*PROBLEM DESCRIPTION*
Write out every line of the data below exactly as given.

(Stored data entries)

BEGIN

Computed values

When NaAl5Ge [#63] is calculated with r2SCAN+rVV10, from the Fermi surface, the mean plasma frequency is 6.88 eV.
When LaCoC [P42/mmc] is calculated with r2SCAN+rVV10, from the Fermi surface, the mean plasma frequency is 1.60 eV.
When beta-ZrSi is calculated with r2SCAN, from the Fermi surface, the mean plasma frequency is 3.64 eV.
We ran r2SCAN, from the Fermi surface on Chevrel-phase YMo6S8 and found that its mean plasma frequency is 1.48 eV.
When Ca7Tl2N2Te [#65] is calculated with r2SCAN+rVV10, from the Fermi surface, the mean plasma frequency is 1.16 eV.
When Th3C2N [P-3m1] is calculated with r2SCAN, from the Fermi surface, the mean plasma frequency is 3.91 eV.
When HfTiSn [#194] is calculated with r2SCAN, from the Fermi surface, the mean plasma frequency is 1.20 eV.
We ran r2SCAN, from the Fermi surface on MnNiAsP [P3m1] and found that its mean plasma frequency is 4.65 eV.
When Ca3Pt2AuAs3 [#187] is calculated with PBEsol, from the Fermi surface, the mean plasma frequency is 4.15 eV.
We ran r2SCAN, from the Fermi surface on MnGaH3 [#221] and found that its mean plasma frequency is 6.01 eV.
When Sc6RuSb2 [#189] is calculated with PBE, from the Fermi surface, the mean plasma frequency is 2.11 eV.
When CsRuPt3P2 [#139] is calculated with r2SCAN, from the Fermi surface, the mean plasma frequency is 3.02 eV.
We ran r2SCAN+rVV10, from the Fermi surface on YAg2 [#139] and found that its mean plasma frequency is 4.63 eV.
We ran r2SCAN+rVV10, from the Fermi surface on Re2Cu8Al5 [#139] and found that its mean plasma frequency is 5.45 eV.
We ran r2SCAN+rVV10, from the Fermi surface on HfTaTe [P4/nmm] and found that its mean plasma frequency is 3.10 eV.
We ran r2SCAN, from the Fermi surface on Nb2V3Ga [#166] and found that its mean plasma frequency is 3.04 eV.
When CaNi2Si [#62] is calculated with r2SCAN, from the Fermi surface, the mean plasma frequency is 2.95 eV.
We ran r2SCAN+rVV10, from the Fermi surface on LiCuTe2 [#25] and found that its mean plasma frequency is 5.04 eV.
We ran r2SCAN, from the Fermi surface on TiCo2Ir [#123] and found that its mean plasma frequency is 4.43 eV.
We ran r2SCAN, from the Fermi surface on BaNi2H6 [#191] and found that its mean plasma frequency is 2.59 eV.
We ran r2SCAN+rVV10, from the Fermi surface on ScNb3C4 [#123] and found that its mean plasma frequency is 5.01 eV.
When Ti2Ni3Pd3 [#194] is calculated with r2SCAN, from the Fermi surface, the mean plasma frequency is 1.93 eV.
When PtPb4 [#125] is calculated with r2SCAN+rVV10, from the Fermi surface, the mean plasma frequency is 4.87 eV.
We ran r2SCAN+rVV10, from the Fermi surface on NiTe [#166] and found that its mean plasma frequency is 4.89 eV.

END

*SOLUTION BELOW*
Computed values

When NaAl5Ge [#63] is calculated with r2SCAN+rVV10, from the Fermi surface, the mean plasma frequency is 6.88 eV.
When LaCoC [P42/mmc] is calculated with r2SCAN+rVV10, from the Fermi surface, the mean plasma frequency is 1.60 eV.
When beta-ZrSi is calculated with r2SCAN, from the Fermi surface, the mean plasma frequency is 3.64 eV.
We ran r2SCAN, from the Fermi surface on Chevrel-phase YMo6S8 and found that its mean plasma frequency is 1.48 eV.
When Ca7Tl2N2Te [#65] is calculated with r2SCAN+rVV10, from the Fermi surface, the mean plasma frequency is 1.16 eV.
When Th3C2N [P-3m1] is calculated with r2SCAN, from the Fermi surface, the mean plasma frequency is 3.91 eV.
When HfTiSn [#194] is calculated with r2SCAN, from the Fermi surface, the mean plasma frequency is 1.20 eV.
We ran r2SCAN, from the Fermi surface on MnNiAsP [P3m1] and found that its mean plasma frequency is 4.65 eV.
When Ca3Pt2AuAs3 [#187] is calculated with PBEsol, from the Fermi surface, the mean plasma frequency is 4.15 eV.
We ran r2SCAN, from the Fermi surface on MnGaH3 [#221] and found that its mean plasma frequency is 6.01 eV.
When Sc6RuSb2 [#189] is calculated with PBE, from the Fermi surface, the mean plasma frequency is 2.11 eV.
When CsRuPt3P2 [#139] is calculated with r2SCAN, from the Fermi surface, the mean plasma frequency is 3.02 eV.
We ran r2SCAN+rVV10, from the Fermi surface on YAg2 [#139] and found that its mean plasma frequency is 4.63 eV.
We ran r2SCAN+rVV10, from the Fermi surface on Re2Cu8Al5 [#139] and found that its mean plasma frequency is 5.45 eV.
We ran r2SCAN+rVV10, from the Fermi surface on HfTaTe [P4/nmm] and found that its mean plasma frequency is 3.10 eV.
We ran r2SCAN, from the Fermi surface on Nb2V3Ga [#166] and found that its mean plasma frequency is 3.04 eV.
When CaNi2Si [#62] is calculated with r2SCAN, from the Fermi surface, the mean plasma frequency is 2.95 eV.
We ran r2SCAN+rVV10, from the Fermi surface on LiCuTe2 [#25] and found that its mean plasma frequency is 5.04 eV.
We ran r2SCAN, from the Fermi surface on TiCo2Ir [#123] and found that its mean plasma frequency is 4.43 eV.
We ran r2SCAN, from the Fermi surface on BaNi2H6 [#191] and found that its mean plasma frequency is 2.59 eV.
We ran r2SCAN+rVV10, from the Fermi surface on ScNb3C4 [#123] and found that its mean plasma frequency is 5.01 eV.
When Ti2Ni3Pd3 [#194] is calculated with r2SCAN, from the Fermi surface, the mean plasma frequency is 1.93 eV.
When PtPb4 [#125] is calculated with r2SCAN+rVV10, from the Fermi surface, the mean plasma frequency is 4.87 eV.
We ran r2SCAN+rVV10, from the Fermi surface on NiTe [#166] and found that its mean plasma frequency is 4.89 eV.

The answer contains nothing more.